Assignment
Here are the records. Write out exactly the lines between the one holding "Co 3.808 8.718 12.934" and the one holding "H 3.215 2.578 18.994", inclusive.

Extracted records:
+--

Relaxed structures from a DFT study of SiH2N(CH3)2 adsorbed on Si-terminated CoSi2(111)

They can include metastable forms and reference structures, such as a clean host or a free molecule. Learned potentials proposed many of the starting structures, and made any amorphous part.

A slab (C2Co36H8NSi73), relaxed in rev-vdW-DF2 with the first 54 atoms held:
120
Lattice="11.3475 0 0 -5.6737 9.8272 0 0 0 27.5" pbc="T T F"
Si 0 2.184 6
Si 3.783 2.184 6
Si 7.565 2.184 6
Si -1.891 5.46 6
Si 1.891 5.46 6
Si 5.674 5.46 6
Si -3.782 8.735 6
Si 0 8.735 6
Si 3.783 8.735 6
Co 1.891 1.092 6.772
Co 5.674 1.092 6.772
Co 9.456 1.092 6.772
Co 0 4.368 6.772
Co 3.783 4.368 6.772
Co 7.565 4.368 6.772
Co -1.891 7.643 6.772
Co 1.891 7.643 6.772
Co 5.674 7.643 6.772
Si 0 0 7.544
Si 3.783 0 7.544
Si 7.565 0 7.544
Si -1.891 3.276 7.544
Si 1.891 3.276 7.544
Si 5.674 3.276 7.544
Si -3.783 6.552 7.544
Si 0 6.552 7.544
Si 3.783 6.552 7.544
Si 1.891 1.092 9.088
Si 5.674 1.092 9.088
Si 9.456 1.092 9.088
Si 0 4.368 9.088
Si 3.783 4.368 9.088
Si 7.565 4.368 9.088
Si -1.891 7.643 9.088
Si 1.891 7.643 9.088
Si 5.674 7.643 9.088
Co 0 0 9.861
Co 3.783 0 9.861
Co 7.565 0 9.861
Co -1.891 3.276 9.861
Co 1.891 3.276 9.861
Co 5.674 3.276 9.861
Co -3.783 6.552 9.861
Co 0 6.552 9.861
Co 3.783 6.552 9.861
Si 0 2.184 10.633
Si 3.783 2.184 10.633
Si 7.565 2.184 10.633
Si -1.891 5.46 10.633
Si 1.891 5.46 10.633
Si 5.674 5.46 10.633
Si -3.782 8.735 10.633
Si 0 8.735 10.633
Si 3.783 8.735 10.633
Si -1.866 3.262 12.186
Si 1.922 3.262 12.19
Si 5.698 3.257 12.186
Si -3.765 6.523 12.196
Si 0.049 6.534 12.195
Si 3.813 6.53 12.193
Si -5.646 9.808 12.19
Si -1.859 9.819 12.196
Si 1.921 9.81 12.188
Co 0.02 2.17 12.927
Co 7.588 2.167 12.93
Co -1.855 5.45 12.924
Co -3.757 8.714 12.93
Co 0.034 8.722 12.936
Co 3.808 8.718 12.934
Co 3.806 2.182 12.954
Co 1.935 5.438 12.956
Co 5.682 5.431 12.963
Si 1.91 1.08 13.693
Si 5.696 1.088 13.711
Si 9.475 1.076 13.7
Si 0.026 4.355 13.708
Si 7.588 4.353 13.685
Si -1.864 7.635 13.7
Si 1.917 7.63 13.721
Si 5.692 7.625 13.712
Si 3.807 4.348 13.785
Si -0.006 2.164 15.227
Si 7.6 2.171 15.243
Si -1.853 5.46 15.231
Si -3.765 8.724 15.244
Si 3.805 8.729 15.244
Si 3.802 2.179 15.274
Si 1.931 5.441 15.271
Si 5.673 5.418 15.295
Si 0.034 8.74 15.251
Co 1.895 1.079 15.983
Co 5.694 1.111 16.015
Co 9.475 1.076 16.008
Co 0.02 4.364 16.014
Co 7.606 4.368 15.965
Co -1.858 7.647 16.003
Co 1.915 7.626 16.031
Co 5.689 7.622 16.013
Co 3.8 4.324 16.218
Si -3.744 6.556 16.631
Si 3.794 0.002 16.666
Si 1.831 3.23 16.651
Si -1.878 3.269 16.678
Si 0.008 6.55 16.691
Si 3.799 6.579 16.697
Si -5.66 9.813 16.693
Si 1.903 9.822 16.69
Si 5.802 3.268 16.802
Si 3.785 3.859 18.452
N 5.622 3.484 18.747
H 6.027 5.573 18.762
H 3.215 2.578 18.994
H 5.443 1.404 19.128
H 7.402 4.537 19.246
C 6.312 4.668 19.316
H 7.035 2.11 19.524
C 5.947 2.281 19.55
H 3.48 4.911 19.478
H 6.011 4.788 20.368
H 5.622 2.434 20.591

A slab (C2Co36H8NSi73), relaxed in rev-vdW-DF2 with the first 54 atoms held:
120
Lattice="11.3475 0 0 -5.6737 9.8272 0 0 0 27.5" pbc="T T F"
Si 0 2.184 6
Si 3.783 2.184 6
Si 7.565 2.184 6
Si -1.891 5.46 6
Si 1.891 5.46 6
Si 5.674 5.46 6
Si -3.782 8.735 6
Si 0 8.735 6
Si 3.783 8.735 6
Co 1.891 1.092 6.772
Co 5.674 1.092 6.772
Co 9.456 1.092 6.772
Co 0 4.368 6.772
Co 3.783 4.368 6.772
Co 7.565 4.368 6.772
Co -1.891 7.643 6.772
Co 1.891 7.643 6.772
Co 5.674 7.643 6.772
Si 0 0 7.544
Si 3.783 0 7.544
Si 7.565 0 7.544
Si -1.891 3.276 7.544
Si 1.891 3.276 7.544
Si 5.674 3.276 7.544
Si -3.783 6.552 7.544
Si 0 6.552 7.544
Si 3.783 6.552 7.544
Si 1.891 1.092 9.088
Si 5.674 1.092 9.088
Si 9.456 1.092 9.088
Si 0 4.368 9.088
Si 3.783 4.368 9.088
Si 7.565 4.368 9.088
Si -1.891 7.643 9.088
Si 1.891 7.643 9.088
Si 5.674 7.643 9.088
Co 0 0 9.861
Co 3.783 0 9.861
Co 7.565 0 9.861
Co -1.891 3.276 9.861
Co 1.891 3.276 9.861
Co 5.674 3.276 9.861
Co -3.783 6.552 9.861
Co 0 6.552 9.861
Co 3.783 6.552 9.861
Si 0 2.184 10.633
Si 3.783 2.184 10.633
Si 7.565 2.184 10.633
Si -1.891 5.46 10.633
Si 1.891 5.46 10.633
Si 5.674 5.46 10.633
Si -3.782 8.735 10.633
Si 0 8.735 10.633
Si 3.783 8.735 10.633
Si 5.692 3.248 12.196
Si -1.842 3.258 12.195
Si 1.922 3.255 12.193
Si -3.75 6.544 12.196
Si 0.03 6.534 12.187
Si 3.81 6.533 12.19
Si -5.643 9.813 12.19
Si -1.867 9.809 12.186
Si 1.917 9.813 12.186
Co 7.602 2.174 12.924
Co -1.857 5.446 12.936
Co 1.917 5.442 12.933
Co 5.7 5.438 12.93
Co 0.024 8.718 12.93
Co 3.803 8.722 12.927
Co 0.044 2.162 12.956
Co 3.792 2.156 12.963
Co -3.758 8.733 12.954
Si 5.697 1.077 13.685
Si 9.483 1.079 13.708
Si 3.801 4.349 13.712
Si 0.026 4.354 13.721
Si 7.592 4.359 13.7
Si -1.869 7.639 13.711
Si 1.91 7.628 13.7
Si 5.693 7.631 13.693
Si 1.917 1.072 13.784
Si 7.604 2.183 15.231
Si 5.692 5.448 15.244
Si 1.914 5.453 15.244
Si 0.036 8.722 15.243
Si 3.778 8.715 15.227
Si 3.783 2.142 15.295
Si 0.04 2.166 15.27
Si -1.856 5.464 15.251
Si -3.762 8.731 15.274
Co 5.716 1.091 15.965
Co 9.478 1.088 16.015
Co 3.798 4.346 16.013
Co 0.024 4.35 16.031
Co 7.599 4.371 16.003
Co 1.911 7.627 16.008
Co 5.679 7.631 15.984
Co -1.87 7.662 16.014
Co 1.909 1.049 16.218
Si 5.713 3.28 16.63
Si -1.882 3.274 16.691
Si 1.909 3.303 16.697
Si 0.013 6.546 16.69
Si 3.797 6.537 16.693
Si -3.769 6.553 16.665
Si 1.905 9.82 16.678
Si 5.615 9.781 16.651
Si -1.762 9.818 16.801
Si 1.895 0.592 18.453
N 3.73 0.207 18.746
H 4.144 2.295 18.769
H -4.356 9.144 19
H -2.135 7.955 19.124
H 5.516 1.252 19.243
C 4.427 1.386 19.318
H 1.597 1.647 19.478
H -0.539 8.652 19.525
C -1.627 8.828 19.548
H 4.13 1.502 20.372
H -1.953 8.981 20.589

+--

Result for this exercise
Co 3.808 8.718 12.934
Co 3.806 2.182 12.954
Co 1.935 5.438 12.956
Co 5.682 5.431 12.963
Si 1.91 1.08 13.693
Si 5.696 1.088 13.711
Si 9.475 1.076 13.7
Si 0.026 4.355 13.708
Si 7.588 4.353 13.685
Si -1.864 7.635 13.7
Si 1.917 7.63 13.721
Si 5.692 7.625 13.712
Si 3.807 4.348 13.785
Si -0.006 2.164 15.227
Si 7.6 2.171 15.243
Si -1.853 5.46 15.231
Si -3.765 8.724 15.244
Si 3.805 8.729 15.244
Si 3.802 2.179 15.274
Si 1.931 5.441 15.271
Si 5.673 5.418 15.295
Si 0.034 8.74 15.251
Co 1.895 1.079 15.983
Co 5.694 1.111 16.015
Co 9.475 1.076 16.008
Co 0.02 4.364 16.014
Co 7.606 4.368 15.965
Co -1.858 7.647 16.003
Co 1.915 7.626 16.031
Co 5.689 7.622 16.013
Co 3.8 4.324 16.218
Si -3.744 6.556 16.631
Si 3.794 0.002 16.666
Si 1.831 3.23 16.651
Si -1.878 3.269 16.678
Si 0.008 6.55 16.691
Si 3.799 6.579 16.697
Si -5.66 9.813 16.693
Si 1.903 9.822 16.69
Si 5.802 3.268 16.802
Si 3.785 3.859 18.452
N 5.622 3.484 18.747
H 6.027 5.573 18.762
H 3.215 2.578 18.994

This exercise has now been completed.